(DIRECTIONS FOR THIS TASK): Go through the entries below and print, exactly, the lines starting at the one with "m*_h,∥c 0.89 m_0" and ending at the one with "m*_h,∥c 1.3 m_0", keeping both ends and no others.

Dataset entries
- - -
Compound	System	Theory	Remark	Reaction energy at infinite separation of the adsorbed species [eV]
reaction Ru(dmpd)* + O* → Ru(CH3C(CH2)CC(CH2)CH3)* + OH* on Ru(10-11)	dmpd: 2,4-dimethylpentadienyl	r²SCAN+rVV10//rev-vdW-DF2	this method puts whole depositions too far uphill	0.34
reaction H2* + F* → HF* + H* on Mo(110) precovered with 8.0 O per nm²	surface cell area 1.12 nm²	r²SCAN+rVV10//rev-vdW-DF2	not checked against measurements	0.36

crystal	space group	case	theory	lowest optical-branch frequency at the BZ center (negative for an imaginary mode) [cm⁻¹]
tetragonal Ag2ZnPbTe4	I-42m, No. 121	-	PBEsol	32.38
hexagonal LaNi3Cu2	P6/mmm, No. 191	(0001)-plane biaxial strain: +2.4%	HSE06	41.27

1. Re4Ir5B in P-6m2: DFT (r2SCAN) bulk modulus B 388 GPa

Computed values

According to r2SCAN meta-GGA, chalcopyrite CuBSe2 has a lowest optical phonon at the zone centre (negative if imaginary) of 77.99 cm⁻¹, a mean lattice thermal conductivity at 300 K of 7.419 W/(m K), a lattice thermal conductivity across the c axis at 300 K of 7.042 W/(m K) and a mean lattice thermal conductivity at 300 K with a single isotope of each element of 7.671 W/(m K).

Computed values

Crystal  Space group  System  Method  Defect formation enthalpy ΔH$_f$ [eV]
PtZn$_3$  No. 12  neutral missing Zn atom (site 2 of 3), 32-atom cell, Pt-rich growth conditions  PBEsol  0.4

DFT results

formula & system & method & remark & core-level Si 2p binding-energy shift (relative to the mean line inside the Si without the defect) [eV] \\
\hline
SiO2 on Si(001) (model 3) & Si atom (bonded to 1 H at 1.59 Å and 3 Si at 2.33 to 2.34 Å; bonded to the added H; 8.6 Å into the Si from the interface) at interstitial H (charge +1; 8.3 Å into the Si from the interface) in a stack & HSE06 ΔSCF & atoms' shifts narrowly missed their lab check; one small model of the interface; the frozen core made Si's shifts 12% too large in test molecules & 1.14 \\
V₃Rh in Pm3̄n, #223; DFT (r2SCAN); density: 7.94 g cm⁻³; energy relative to competing phases: -89 meV/atom; energy of cohesion: 5.23 eV atom⁻¹; density of states at the Fermi level: 0.50 per eV per atom
CsLuHfO4 in P-1; hybrid DFT (HSE06); calculated minimum direct band gap: 5.35 eV
EuYbPCl in R3̄m, #166; DFT (r2SCAN); bulk modulus B_0: 38 GPa
Sc2MgZnSi2 in Immm; DFT (r2SCAN); density: 3.64 g cm⁻³; energy relative to competing phases: 66 meV/atom; energy of cohesion: 3.99 eV atom⁻¹; density of states at the Fermi level: 0.30 per eV per atom
Na₂LiGaP₂ in P4̄m2, #115; HSEsol; calculated minimum direct band gap: 1.33 eV; density: 2.83 g cm⁻³; energy relative to competing phases: 30 meV/atom
Ti₆PdSb₂ in P6̄2m, #189; PBEsol, from the elastic constants; longitudinal sound velocity v_l (polycrystalline average): 5.71 km s⁻¹; S-wave velocity V_S of the polycrystalline aggregate: 3.08 km s⁻¹; elastic Debye temperature: 393 K
Cu₆NiS₇ in R3, #146; DFT (r2SCAN); volume: 17.1 Å3/atom
spinel-type HgAl₂Se₄; hybrid DFT (HSE06); calculated electronic band gap: 1.44 eV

Calculated properties

crystal  symmetry  experiment  method  result
In2TaBr6  P-1  -  r2SCAN+rVV10  hole effective mass at 20° from the normal to the ac plane 2.3 m_0; hole effective mass at 16 degrees from the crystallographic c direction 5.2 m_0; hole mass 21° off the a-axis 12 m_0
PdZrTe2  P3m1  -  r2SCAN+rVV10  m_h (∥ ab) 0.54 m_0; m*_h,∥c 0.21 m_0
K2Ga3  I4/mmm  -  DFT-r2SCAN  m_h (∥ ab) 0.95 m_0; m*_h,∥c 1.1 m_0
MoCl3  P-31c  -  r2SCAN+U+rVV10  m_h (∥ ab) 5.9 m_0; m*_h,∥c 5.3 m_0
AgBiS2  R-3m  -  r2SCAN+rVV10  m_h (∥ ab) 1.2 m_0; m*_h,∥c 1.1 m_0
MgAtBr  C2/m  -  r2SCAN+rVV10  hole effective mass along the b axis 0.26 m_0; hole effective mass m_h* at 22° from the (001) normal 11 m_0; [10−1] hole mass 38 m_0
SrInF5  C2/c  -  DFT-r2SCAN  hole effective mass at 23° from [10−1] 2.1 m_0; hole effective mass at 9° from [101] 10 m_0; hole effective mass along the b axis 21 m_0
InGaSb2  I-42d  Ga0.5In0.5Sb (alloy, F-43m): hole mass = 0.37 m_e (polycrystal, 1.3e+20 carriers per cm³, 300 K, p-type, infrared reflectivity), hole mass = 0.28 m_e (polycrystal, 1.8e+19 carriers per cm³, 300 K, p-type, infrared reflectivity)  r2SCAN+rVV10  m_h (∥ ab) 0.32 m_0; m*_h,∥c 0.31 m_0
monoclinic Sm2MoO6  -  -  DFT-r2SCAN  m*_h,∥c 0.85 m_0
Al4(PO4)3(OH)3  C2/c  -  DFT-r2SCAN  hole effective mass at 14° from [101] 5.1 m_0; hole effective mass along the b axis 5.2 m_0; hole effective mass at 24 degrees from the crystallographic c direction 14 m_0
C10H10F4N3NbO  Cc  -  r2SCAN+rVV10  hole effective mass along the b axis 3.2 m_0
KTl4I5  Immm  -  r2SCAN+rVV10  hole effective mass along the b axis 0.40 m_0; hole effective mass along the a axis 0.54 m_0; m*_h,∥c 2.0 m_0
Tl2PbHgCl6  R3  -  r2SCAN+rVV10  m_h (∥ ab) 0.79 m_0; m*_h,∥c 0.89 m_0
LaBO3  Ama2  -  DFT-r2SCAN  hole effective mass along the a axis 0.51 m_0; hole effective mass along the b axis 4.1 m_0; m*_h,∥c 4.6 m_0
SrCaCdAsP  Cmc2_1  -  r2SCAN+rVV10  hole effective mass along the a axis 0.41 m_0; m*_h,∥c 0.52 m_0; hole effective mass along the b axis 0.60 m_0
YbYGe2O7  C2  -  DFT-r2SCAN  hole effective mass at 11° from [10−1] 27 m_0
Ra2Cu2VF12  P-1  -  r2SCAN+U  hole mass 14° off the a-axis 16 m_0; hole effective mass at 12° from [01−1] 33 m_0
Ca2SnS4  Ama2  -  r2SCAN+rVV10  hole effective mass along the b axis 1.0 m_0; hole effective mass along the a axis 1.1 m_0; m*_h,∥c 3.7 m_0
ScNbCo2Bi2  Pmn2_1  -  DFT-r2SCAN  hole effective mass along the a axis 0.50 m_0; m*_h,∥c 1.0 m_0
TlBaTeBr  R-3m  -  r2SCAN+rVV10  m_h (∥ ab) 3.6 m_0; m*_h,∥c 3.0 m_0
BaCo3(CO3)4  R3  -  r2SCAN+U  m_h (∥ ab) 6.0 m_0; m*_h,∥c 11 m_0
NaPbInF6  P42nm  -  DFT-r2SCAN  m_h (∥ ab) 2.1 m_0; m*_h,∥c 40 m_0
CuMnScSe3  P2_1/m  -  DFT-r2SCAN  hole effective mass along the b axis 0.31 m_0; hole effective mass at 4 degrees from the crystallographic c direction 14 m_0
TlSrYCl6  P-31c  -  r2SCAN+rVV10  m_h (∥ ab) 0.95 m_0; m*_h,∥c 1.0 m_0
Cs3La2TbSe6  C2/m  -  r2SCAN+rVV10  hole effective mass along the a axis 0.75 m_0; hole effective mass along the b axis 0.76 m_0; effective mass of holes along c* 3.8 m_0
Sr2TbPaS6  P2_1/c  -  r2SCAN+rVV10  hole effective mass m_h* at 4° from the (001) normal 1.1 m_0; hole effective mass along the b axis 5.8 m_0; hole mass 4° off the a-axis 6.6 m_0
SnS2  R-3m  -  r2SCAN+rVV10  m_h (∥ ab) 0.84 m_0; m*_h,∥c 1.4 m_0
PmCu3S3  R-3  -  DFT-r2SCAN  m_h (∥ ab) 0.51 m_0; m*_h,∥c 1.3 m_0
C14H15FN2O2S  P-1  -  r2SCAN+rVV10  hole effective mass at 8° from [110] 15 m_0; hole effective mass at 8° from [1−10] 38 m_0
C10H12Cl2O4  P2_1/c  -  r2SCAN+rVV10  m*_h,∥c 9.5 m_0; hole effective mass along the b axis 9.8 m_0
Ag2Ti2P2S11  Pnma  -  r2SCAN+rVV10  hole effective mass along the b axis 0.49 m_0; hole effective mass along the a axis 5.3 m_0; m*_h,∥c 9.7 m_0
C16H14N2O4S  P-1  -  r2SCAN+rVV10  hole effective mass along the a axis 3.0 m_0; hole effective mass at 21 degrees from the crystallographic c direction 46 m_0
- - -
(SOLUTION FOR THIS EXERCISE):
Tl2PbHgCl6  R3  -  r2SCAN+rVV10  m_h (∥ ab) 0.79 m_0; m*_h,∥c 0.89 m_0
LaBO3  Ama2  -  DFT-r2SCAN  hole effective mass along the a axis 0.51 m_0; hole effective mass along the b axis 4.1 m_0; m*_h,∥c 4.6 m_0
SrCaCdAsP  Cmc2_1  -  r2SCAN+rVV10  hole effective mass along the a axis 0.41 m_0; m*_h,∥c 0.52 m_0; hole effective mass along the b axis 0.60 m_0
YbYGe2O7  C2  -  DFT-r2SCAN  hole effective mass at 11° from [10−1] 27 m_0
Ra2Cu2VF12  P-1  -  r2SCAN+U  hole mass 14° off the a-axis 16 m_0; hole effective mass at 12° from [01−1] 33 m_0
Ca2SnS4  Ama2  -  r2SCAN+rVV10  hole effective mass along the b axis 1.0 m_0; hole effective mass along the a axis 1.1 m_0; m*_h,∥c 3.7 m_0
ScNbCo2Bi2  Pmn2_1  -  DFT-r2SCAN  hole effective mass along the a axis 0.50 m_0; m*_h,∥c 1.0 m_0
TlBaTeBr  R-3m  -  r2SCAN+rVV10  m_h (∥ ab) 3.6 m_0; m*_h,∥c 3.0 m_0
BaCo3(CO3)4  R3  -  r2SCAN+U  m_h (∥ ab) 6.0 m_0; m*_h,∥c 11 m_0
NaPbInF6  P42nm  -  DFT-r2SCAN  m_h (∥ ab) 2.1 m_0; m*_h,∥c 40 m_0
CuMnScSe3  P2_1/m  -  DFT-r2SCAN  hole effective mass along the b axis 0.31 m_0; hole effective mass at 4 degrees from the crystallographic c direction 14 m_0
TlSrYCl6  P-31c  -  r2SCAN+rVV10  m_h (∥ ab) 0.95 m_0; m*_h,∥c 1.0 m_0
Cs3La2TbSe6  C2/m  -  r2SCAN+rVV10  hole effective mass along the a axis 0.75 m_0; hole effective mass along the b axis 0.76 m_0; effective mass of holes along c* 3.8 m_0
Sr2TbPaS6  P2_1/c  -  r2SCAN+rVV10  hole effective mass m_h* at 4° from the (001) normal 1.1 m_0; hole effective mass along the b axis 5.8 m_0; hole mass 4° off the a-axis 6.6 m_0
SnS2  R-3m  -  r2SCAN+rVV10  m_h (∥ ab) 0.84 m_0; m*_h,∥c 1.4 m_0
PmCu3S3  R-3  -  DFT-r2SCAN  m_h (∥ ab) 0.51 m_0; m*_h,∥c 1.3 m_0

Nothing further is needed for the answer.